_TASK REQUIREMENTS_.
A verbatim copy of the listing is the expected output.

_DATASET EXCERPT_.

────────────────

Simulation summary

With r2SCAN, we obtain for ScMoAl in Imma a G-modulus of 69.6 GPa, a Young's modulus of elasticity of 178 GPa, a Poisson's ratio (μ) of 0.27, a mass per unit volume of 5.17 g/cc, an incompressibility K of 131 GPa and a universal elastic anisotropy index of 0.26.
With r2SCAN, we obtain for NaNiPu2S4 in Cmcm a nearest-neighbour Ni–S distance of 2.29 Å, a nearest-neighbour Pu–S distance of 2.71 Å and a nearest-neighbour Na–S distance of 3.08 Å.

────────────────

_TASK RESULT_.
Simulation summary

With r2SCAN, we obtain for ScMoAl in Imma a G-modulus of 69.6 GPa, a Young's modulus of elasticity of 178 GPa, a Poisson's ratio (μ) of 0.27, a mass per unit volume of 5.17 g/cc, an incompressibility K of 131 GPa and a universal elastic anisotropy index of 0.26.
With r2SCAN, we obtain for NaNiPu2S4 in Cmcm a nearest-neighbour Ni–S distance of 2.29 Å, a nearest-neighbour Pu–S distance of 2.71 Å and a nearest-neighbour Na–S distance of 3.08 Å.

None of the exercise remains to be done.